#### Exercise aim
Give again, word for word, every line in the entries below from the line with "chalcopyrite copper aluminum" up to and including the line with "MnPd (No. 123)", and no other line.
================
Au2AgSn (No. 119) by HSE06 (remark: doubtful: it includes the strain energy of another functional's geometry) => energy of formation 0.0 eV per atom
chalcopyrite copper aluminum disulfide by mBEEF => energy of formation -0.9 eV per atom
RbNiSe2 (No. 119) by PBEsol => energy of formation -0.5 eV per atom
TaCo2P2 (P-3m1) by RPA@r2SCAN => energy of formation -0.6 eV per atom
NbW2Si6 (C222) by PBEsol => energy of formation -0.5 eV per atom
MnPd (No. 123) by HSE06 => energy of formation -0.7 eV per atom
Hf2CS MAX phase (P63/mmc) by OFR2 (remark: doubtful: it includes the strain energy of another functional's geometry) => energy of formation -1.5 eV per atom
Sc3N2 (R-3m) by PBEsol => energy of formation -1.7 eV per atom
================
#### Completed exercise
chalcopyrite copper aluminum disulfide by mBEEF => energy of formation -0.9 eV per atom
RbNiSe2 (No. 119) by PBEsol => energy of formation -0.5 eV per atom
TaCo2P2 (P-3m1) by RPA@r2SCAN => energy of formation -0.6 eV per atom
NbW2Si6 (C222) by PBEsol => energy of formation -0.5 eV per atom
MnPd (No. 123) by HSE06 => energy of formation -0.7 eV per atom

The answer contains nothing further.